From the entries below, transcribe exactly the lines between the line holding "Ir 0.68 10.922 8.614" and the line holding "Ir 2.039 2.875 6.679", inclusive; skip all other lines.
------------------------------------
Relaxed structures from a DFT study of the Σ9 (771)/(-5-57)[1-10] asymmetric tilt grain boundary in fcc Ir

They can include metastable forms and reference structures, such as a clean host or a free molecule. Learned potentials proposed many of the starting structures, and made any amorphous part.

One form of the boundary (Ir61), relaxed in r2SCAN:
61
Lattice="2.7188 0 0 -1.3594 13.5259 -0.0007 0 -6.3573 24.1669" pbc="T T T"
Ir 0.68 4.851 0.175
Ir 0.68 1.02 0.563
Ir -0.68 10.725 0.948
Ir -0.68 6.903 1.341
Ir 2.039 3.073 1.737
Ir 0.68 12.759 2.125
Ir 0.68 8.958 2.512
Ir 0.68 5.123 2.883
Ir 0.68 1.279 3.275
Ir -0.68 10.974 3.702
Ir -0.68 7.201 4.051
Ir 2.039 3.345 4.43
Ir 2.039 -0.504 4.813
Ir 0.68 9.197 5.28
Ir 0.68 5.461 5.508
Ir 0.68 1.528 5.913
Ir -0.68 11.261 6.356
Ir -0.68 7.388 6.8
Ir 0.68 4.122 7.533
Ir 2.039 1.953 8.073
Ir 0.68 -0.309 8.166
Ir 0.68 10.922 8.614
Ir -0.68 8.64 9.018
Ir 0.68 6.312 9.062
Ir 2.039 3.987 9.773
Ir 0.68 1.622 10.335
Ir 2.039 -0.679 10.558
Ir -0.68 10.542 10.925
Ir 0.68 8.218 11.285
Ir -0.68 5.927 11.539
Ir 0.68 3.584 12.083
Ir 2.039 1.241 12.627
Ir 0.68 -1.051 12.882
Ir 2.039 -3.375 13.242
Ir -0.68 7.846 13.609
Ir 0.68 5.545 13.831
Ir -0.68 3.18 14.394
Ir 2.039 -1.473 15.148
Ir 0.68 0.855 15.105
Ir 0.68 -3.754 15.553
Ir 0.68 7.476 16
Ir -0.68 5.214 16.094
Ir 0.68 3.045 16.634
Ir 2.039 -0.22 17.366
Ir 2.039 -4.094 17.81
Ir 0.68 5.64 18.254
Ir 0.68 1.706 18.659
Ir 0.68 -2.029 18.887
Ir -0.68 7.672 19.354
Ir -0.68 3.822 19.737
Ir 2.039 -0.033 20.116
Ir 2.039 -3.806 20.465
Ir 0.68 5.889 20.891
Ir 0.68 2.044 21.284
Ir 0.68 -1.791 21.655
Ir 0.68 -5.591 22.042
Ir -0.68 4.094 22.43
Ir 2.039 0.265 22.825
Ir 2.039 -3.557 23.219
Ir 0.68 6.148 23.604
Ir 0.68 2.317 23.991

One form of the boundary (Ir64), relaxed in r2SCAN:
64
Lattice="2.7188 0 0 -1.3594 13.5259 -0.0001 1.3594 -5.0893 25.3785" pbc="T T T"
Ir 2.039 4.85 0.207
Ir 2.039 1.037 0.6
Ir 0.68 10.703 0.922
Ir 0.68 6.89 1.343
Ir 0.68 3.08 1.769
Ir -0.68 12.768 2.073
Ir -0.68 8.924 2.514
Ir 2.039 5.156 2.934
Ir 2.039 1.308 3.31
Ir 0.68 10.976 3.588
Ir 0.68 7.186 4.117
Ir 0.68 3.362 4.456
Ir 0.68 -0.543 4.679
Ir -0.68 9.291 5.171
Ir 2.039 5.426 5.653
Ir 2.039 0.308 6.697
Ir 2.039 2.875 6.679
Ir -0.68 11.521 6.899
Ir 0.68 9.215 7.393
Ir 2.039 6.942 7.745
Ir 0.68 4.637 8.092
Ir 0.68 1.586 8.637
Ir 2.039 -0.824 9.047
Ir -0.68 10.425 9.431
Ir 0.68 8.101 9.811
Ir 2.039 5.762 10.191
Ir 0.68 3.47 10.538
Ir 2.039 1.169 10.92
Ir 0.68 -1.179 11.343
Ir 0.68 10.018 11.749
Ir 2.039 7.699 12.13
Ir 0.68 5.383 12.529
Ir 2.039 3.053 12.85
Ir 0.68 0.737 13.248
Ir 2.039 -1.581 13.629
Ir 2.039 9.615 14.036
Ir 0.68 7.267 14.458
Ir 2.039 4.966 14.84
Ir 0.68 2.675 15.188
Ir 2.039 0.335 15.567
Ir 3.399 -1.988 15.947
Ir 0.68 9.26 16.332
Ir 2.039 6.851 16.741
Ir 2.039 3.799 17.286
Ir 0.68 1.494 17.633
Ir 2.039 -0.778 17.985
Ir 3.399 -3.085 18.479
Ir 0.68 5.561 18.7
Ir 0.68 8.128 18.682
Ir 0.68 3.01 19.726
Ir 3.399 -0.855 20.208
Ir 2.039 8.979 20.699
Ir 2.039 5.074 20.923
Ir 2.039 1.251 21.261
Ir 2.039 -2.54 21.79
Ir 0.68 7.129 22.068
Ir 0.68 3.281 22.445
Ir 3.399 -0.488 22.864
Ir 3.399 -4.332 23.305
Ir 2.039 5.357 23.609
Ir 2.039 1.546 24.036
Ir 2.039 -2.266 24.456
Ir 0.68 7.399 24.778
Ir 0.68 3.586 25.171

One form of the boundary (Ir66), relaxed in r2SCAN:
66
Lattice="2.7188 0 0 -1.3594 13.5259 0.0018 0 1.6749 26.1358" pbc="T T T"
Ir 0 11.617 0.201
Ir 0 7.785 0.579
Ir 0 3.957 0.94
Ir 0 0.121 1.339
Ir 1.359 9.841 1.73
Ir 1.359 6.015 2.113
Ir 1.359 2.172 2.5
Ir 0 11.859 2.938
Ir 0 8.097 3.296
Ir 0 4.232 3.645
Ir 0 0.382 4.029
Ir 1.359 10.089 4.527
Ir 1.359 6.344 4.735
Ir 1.359 2.405 5.125
Ir 0 12.176 5.587
Ir 0 8.287 6.058
Ir 1.359 5.151 6.829
Ir 0 2.969 7.249
Ir 1.359 0.667 7.386
Ir 1.359 11.879 7.837
Ir 0 9.586 8.264
Ir 1.359 7.281 8.392
Ir 0 4.953 9.067
Ir 1.359 2.596 9.503
Ir 1.359 13.811 9.75
Ir 0 11.489 10.157
Ir 1.359 9.156 10.544
Ir 0 6.858 10.892
Ir 1.359 4.533 11.369
Ir 0 2.198 11.772
Ir 0 13.412 12.061
Ir 1.359 11.082 12.466
Ir 0 8.758 12.884
Ir 1.359 6.447 13.252
Ir 0 4.122 13.669
Ir 1.359 1.793 14.074
Ir 1.359 13.006 14.363
Ir 0 10.672 14.766
Ir 1.359 8.347 15.243
Ir 0 6.048 15.591
Ir 1.359 3.716 15.979
Ir 0 1.393 16.386
Ir 0 12.609 16.632
Ir 1.359 10.251 17.069
Ir 0 7.924 17.744
Ir 1.359 5.619 17.872
Ir 0 3.325 18.298
Ir 0 14.537 18.749
Ir 1.359 12.236 18.887
Ir 0 10.053 19.306
Ir 1.359 6.918 20.078
Ir 1.359 3.028 20.549
Ir 0 12.8 21.011
Ir 0 8.86 21.401
Ir 0 5.116 21.608
Ir 1.359 14.822 22.106
Ir 1.359 10.972 22.491
Ir 1.359 7.108 22.84
Ir 1.359 3.345 23.198
Ir 0 13.033 23.635
Ir 0 9.19 24.022
Ir 0 5.363 24.406
Ir 1.359 15.083 24.797
Ir 1.359 11.247 25.195
Ir 1.359 7.42 25.556
Ir 1.359 3.587 25.935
------------------------------------
_The answer_.
Ir 0.68 10.922 8.614
Ir -0.68 8.64 9.018
Ir 0.68 6.312 9.062
Ir 2.039 3.987 9.773
Ir 0.68 1.622 10.335
Ir 2.039 -0.679 10.558
Ir -0.68 10.542 10.925
Ir 0.68 8.218 11.285
Ir -0.68 5.927 11.539
Ir 0.68 3.584 12.083
Ir 2.039 1.241 12.627
Ir 0.68 -1.051 12.882
Ir 2.039 -3.375 13.242
Ir -0.68 7.846 13.609
Ir 0.68 5.545 13.831
Ir -0.68 3.18 14.394
Ir 2.039 -1.473 15.148
Ir 0.68 0.855 15.105
Ir 0.68 -3.754 15.553
Ir 0.68 7.476 16
Ir -0.68 5.214 16.094
Ir 0.68 3.045 16.634
Ir 2.039 -0.22 17.366
Ir 2.039 -4.094 17.81
Ir 0.68 5.64 18.254
Ir 0.68 1.706 18.659
Ir 0.68 -2.029 18.887
Ir -0.68 7.672 19.354
Ir -0.68 3.822 19.737
Ir 2.039 -0.033 20.116
Ir 2.039 -3.806 20.465
Ir 0.68 5.889 20.891
Ir 0.68 2.044 21.284
Ir 0.68 -1.791 21.655
Ir 0.68 -5.591 22.042
Ir -0.68 4.094 22.43
Ir 2.039 0.265 22.825
Ir 2.039 -3.557 23.219
Ir 0.68 6.148 23.604
Ir 0.68 2.317 23.991

One form of the boundary (Ir64), relaxed in r2SCAN:
64
Lattice="2.7188 0 0 -1.3594 13.5259 -0.0001 1.3594 -5.0893 25.3785" pbc="T T T"
Ir 2.039 4.85 0.207
Ir 2.039 1.037 0.6
Ir 0.68 10.703 0.922
Ir 0.68 6.89 1.343
Ir 0.68 3.08 1.769
Ir -0.68 12.768 2.073
Ir -0.68 8.924 2.514
Ir 2.039 5.156 2.934
Ir 2.039 1.308 3.31
Ir 0.68 10.976 3.588
Ir 0.68 7.186 4.117
Ir 0.68 3.362 4.456
Ir 0.68 -0.543 4.679
Ir -0.68 9.291 5.171
Ir 2.039 5.426 5.653
Ir 2.039 0.308 6.697
Ir 2.039 2.875 6.679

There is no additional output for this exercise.